__Assigned task__
Every line below between the line holding "temperature: 11.97 nm" and the line holding "V2HfCaO8 & I-4m2", inclusive, should be repeated exactly, and all other lines omitted.

__Dataset__
SrNi$_{2}$Ge (space group P6$_{3}$/mmc, no. 194) / PBEsol / e-ph resistivity at room temperature (I ∥ ab): 7.714 μΩ·cm / phonon resistivity ρ$_{ph}$ parallel to c at room temperature: 100.8 μΩ·cm / electron-phonon coupling constant λ: 0.294 / electron mean free path (EMFP) at room temperature: 9.662 nm
Cu$_{3}$Zn (space group P4/mmm, no. 123) / r2SCAN / e-ph resistivity at room temperature (I ∥ ab): 2.998 μΩ·cm / phonon resistivity ρ$_{ph}$ parallel to c at room temperature: 2.998 μΩ·cm / electron-phonon coupling constant λ: 0.199 / electron mean free path (EMFP) at room temperature: 25.27 nm
Hf$_{2}$TaC$_{3}$ (space group I4/mmm, no. 139) / r2SCAN / e-ph resistivity at room temperature (I ∥ ab): 18.55 μΩ·cm / phonon resistivity ρ$_{ph}$ parallel to c at room temperature: 13.58 μΩ·cm / electron-phonon coupling constant λ: 0.498 / electron mean free path (EMFP) at room temperature: 8.771 nm
MgY2Ag (space group P4mm) / r2SCAN (remark: doubtful) / e-ph resistivity at room temperature (I ∥ ab): 133.8 μΩ·cm / phonon resistivity ρ$_{ph}$ parallel to c at room temperature: 223.9 μΩ·cm / electron-phonon coupling constant λ: 1.774 / electron mean free path (EMFP) at room temperature: 1.077 nm
AgPt$_{2}$Zn$_{2}$Ga$_{2}$ (space group R$\bar{3}$m, no. 166) / r2SCAN / e-ph resistivity at room temperature (I ∥ ab): 8.611 μΩ·cm / phonon resistivity ρ$_{ph}$ parallel to c at room temperature: 41.92 μΩ·cm / electron-phonon coupling constant λ: 0.426 / electron mean free path (EMFP) at room temperature: 11.51 nm
Ir$_{2}$InSn (space group P4/mmm, no. 123) / r2SCAN / e-ph resistivity at room temperature (I ∥ ab): 14.04 μΩ·cm / phonon resistivity ρ$_{ph}$ parallel to c at room temperature: 7.369 μΩ·cm / electron-phonon coupling constant λ: 0.418 / electron mean free path (EMFP) at room temperature: 12.96 nm
Ti$_{2}$AlC (space group R3m, no. 160) / r2SCAN / e-ph resistivity at room temperature (I ∥ ab): 9.922 μΩ·cm / phonon resistivity ρ$_{ph}$ parallel to c at room temperature: 89.88 μΩ·cm / electron-phonon coupling constant λ: 0.158 / electron mean free path (EMFP) at room temperature: 14.06 nm; vs observed: Ti2AlC (P63/mmc): resistivity 39 μΩ cm (300 K), resistivity 22.6 μΩ cm (298 K, electrical conductivity)
WAl$_{5}$ (space group R$\bar{3}$c, no. 167) / r2SCAN / e-ph resistivity at room temperature (I ∥ ab): 18.36 μΩ·cm / phonon resistivity ρ$_{ph}$ parallel to c at room temperature: 20.56 μΩ·cm / electron-phonon coupling constant λ: 0.285 / electron mean free path (EMFP) at room temperature: 11.97 nm
Y$_{2}$RuSi (space group P4/mmm, no. 123), in the unit cell of Y$_{2}$RuAl / r2SCAN / e-ph resistivity at room temperature (I ∥ ab): 21.64 μΩ·cm / phonon resistivity ρ$_{ph}$ parallel to c at room temperature: 13.78 μΩ·cm / electron-phonon coupling constant λ: 0.334 / electron mean free path (EMFP) at room temperature: 8.888 nm
ScRhCu$_{2}$ (space group I4/mmm, no. 139) / r2SCAN / e-ph resistivity at room temperature (I ∥ ab): 12.58 μΩ·cm / phonon resistivity ρ$_{ph}$ parallel to c at room temperature: 10.72 μΩ·cm / electron-phonon coupling constant λ: 0.164 / electron mean free path (EMFP) at room temperature: 18.45 nm
MoRu$_{2}$Ni (space group P$\bar{6}$m2, no. 187), under 6 GPa / r2SCAN / e-ph resistivity at room temperature (I ∥ ab): 23.61 μΩ·cm / phonon resistivity ρ$_{ph}$ parallel to c at room temperature: 32.27 μΩ·cm / electron-phonon coupling constant λ: 0.821 / electron mean free path (EMFP) at room temperature: 2.550 nm
TaHfMo4 (space group P-3m1), on the lattice of TaNbMo4 / r2SCAN / e-ph resistivity at room temperature (I ∥ ab): 9.450 μΩ·cm / phonon resistivity ρ$_{ph}$ parallel to c at room temperature: 9.273 μΩ·cm / electron-phonon coupling constant λ: 0.415 / electron mean free path (EMFP) at room temperature: 8.934 nm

formula & symmetry & method & result \\
\hline
ZnAu2MgLa & I-4m2 & r2SCAN & average Bader volume per La atom 22.6 Å³; average Bader volume per Mg atom 6.5 Å³; average Bader volume per Au atom 30.6 Å³; average Bader volume per Zn atom 18.4 Å³ \\
MoTaS4 & Cmm2 & r2SCAN+rVV10 & pressure coefficient of the band gap dE_g/dP -42.9 meV/GPa; calculated band gap volume deformation potential 1.62 eV; calculated direct-gap volume deformation potential a_V 1.00 eV; fractional change in magnetic moment per fractional change in volume 2.55; bulk modulus under hydrostatic loading 37.7 GPa \\
Sr2CoO4 & I4/mmm & HSE06 & calculated E_g (one spin channel) 2.36 eV \\
V2HfCaO8 & I-4m2 & r2SCAN + SOC & spin splitting ΔE_VB 0.00 meV; SOC-induced conduction-band spin splitting 0.00 meV \\
Ni4MgLa2Ge3 & P-4m2 & r2SCAN & interband ε_2 at 3 eV 9.6; interband ε_2 at 5 eV 7.9 \\
NpTlF5 & Immm & r2SCAN & average volume per atom 24.3 Å³ per atom \\
ZnIr4Sr2Sb3 & P-4m2 & r2SCAN & electronic density of states at the Fermi level N(E_F) 0.57 per eV per atom \\
RhTe2 & C2/m & r2SCAN & volume-specific absorption cross-section σ_abs/V of a small sphere in H₂O (400–700 nm) 10 μm²/μm³; volume-specific absorption cross-section σ_abs/V of a small sphere in H₂O (700–1350 nm) 3.5 μm²/μm³ \\
NaPdPb & Fmmm & r2SCAN & absolute value of eQV_zz/h at the palladium nucleus 111 MHz; frequency of the uppermost Pd NQR line 31.0 MHz; principal EFG component V_zz at the Pb site -37.0 ×10²¹ V/m²; asymmetry parameter η of the Pb EFG tensor 0.37 \\
Mn2AgK3Cl9 & P-3m1 & r2SCAN & mean local plus induced spin moment per Mn atom 4.49 μB \\
K2CdZnF6 & Fm-3m & r2SCAN & average QTAIM charge of K 0.91 e; average QTAIM charge of Cd 1.49 e; average QTAIM charge of Zn 1.52 e; average QTAIM charge of F -0.80 e \\
Pd9NbSb2 & P4/mmm & r2SCAN & resistivity × MFP, worst axis 21.9 ×10⁻¹⁶ Ω m² \\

__Your solution__
WAl$_{5}$ (space group R$\bar{3}$c, no. 167) / r2SCAN / e-ph resistivity at room temperature (I ∥ ab): 18.36 μΩ·cm / phonon resistivity ρ$_{ph}$ parallel to c at room temperature: 20.56 μΩ·cm / electron-phonon coupling constant λ: 0.285 / electron mean free path (EMFP) at room temperature: 11.97 nm
Y$_{2}$RuSi (space group P4/mmm, no. 123), in the unit cell of Y$_{2}$RuAl / r2SCAN / e-ph resistivity at room temperature (I ∥ ab): 21.64 μΩ·cm / phonon resistivity ρ$_{ph}$ parallel to c at room temperature: 13.78 μΩ·cm / electron-phonon coupling constant λ: 0.334 / electron mean free path (EMFP) at room temperature: 8.888 nm
ScRhCu$_{2}$ (space group I4/mmm, no. 139) / r2SCAN / e-ph resistivity at room temperature (I ∥ ab): 12.58 μΩ·cm / phonon resistivity ρ$_{ph}$ parallel to c at room temperature: 10.72 μΩ·cm / electron-phonon coupling constant λ: 0.164 / electron mean free path (EMFP) at room temperature: 18.45 nm
MoRu$_{2}$Ni (space group P$\bar{6}$m2, no. 187), under 6 GPa / r2SCAN / e-ph resistivity at room temperature (I ∥ ab): 23.61 μΩ·cm / phonon resistivity ρ$_{ph}$ parallel to c at room temperature: 32.27 μΩ·cm / electron-phonon coupling constant λ: 0.821 / electron mean free path (EMFP) at room temperature: 2.550 nm
TaHfMo4 (space group P-3m1), on the lattice of TaNbMo4 / r2SCAN / e-ph resistivity at room temperature (I ∥ ab): 9.450 μΩ·cm / phonon resistivity ρ$_{ph}$ parallel to c at room temperature: 9.273 μΩ·cm / electron-phonon coupling constant λ: 0.415 / electron mean free path (EMFP) at room temperature: 8.934 nm

formula & symmetry & method & result \\
\hline
ZnAu2MgLa & I-4m2 & r2SCAN & average Bader volume per La atom 22.6 Å³; average Bader volume per Mg atom 6.5 Å³; average Bader volume per Au atom 30.6 Å³; average Bader volume per Zn atom 18.4 Å³ \\
MoTaS4 & Cmm2 & r2SCAN+rVV10 & pressure coefficient of the band gap dE_g/dP -42.9 meV/GPa; calculated band gap volume deformation potential 1.62 eV; calculated direct-gap volume deformation potential a_V 1.00 eV; fractional change in magnetic moment per fractional change in volume 2.55; bulk modulus under hydrostatic loading 37.7 GPa \\
Sr2CoO4 & I4/mmm & HSE06 & calculated E_g (one spin channel) 2.36 eV \\
V2HfCaO8 & I-4m2 & r2SCAN + SOC & spin splitting ΔE_VB 0.00 meV; SOC-induced conduction-band spin splitting 0.00 meV \\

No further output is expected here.